> **Your goal**:
Every line from the one containing "Answer: reaction energy" to the final line of the material below must be reproduced exactly; leave out all other lines.
(Beginning of Data segment)
Task: estimate the r²SCAN+rVV10 on rev-vdW-DF2 geometries result for an ordered monolayer of the carboxylic acid C11H5F17O2 (R-COOH → RCOO* + H*, R = 1H,1H,2H,2H-perfluorodecyl, H* on a surface anion) on bare monoclinic WO3(001) (3.69 molecules per nm², 2 per cell) (remark: not checked against measurements; protons moved, so the layer isn't quite the equation's product).
Answer: reaction energy per molecule relative to the uncoated surface and gas-phase molecules (negative = favorable) -2.26 eV

Task: estimate the CCSD(T)//PBE0-D3(BJ) result for the gas-phase reaction Cd(OMe)2 → Cd(OMe) + OMe (remark: not checked against measurements).
Answer: ΔH_diss(298 K) of the bond 278.7 kJ mol⁻¹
(End of Data segment)
> **Exercise output**:
Answer: reaction energy per molecule relative to the uncoated surface and gas-phase molecules (negative = favorable) -2.26 eV

Task: estimate the CCSD(T)//PBE0-D3(BJ) result for the gas-phase reaction Cd(OMe)2 → Cd(OMe) + OMe (remark: not checked against measurements).
Answer: ΔH_diss(298 K) of the bond 278.7 kJ mol⁻¹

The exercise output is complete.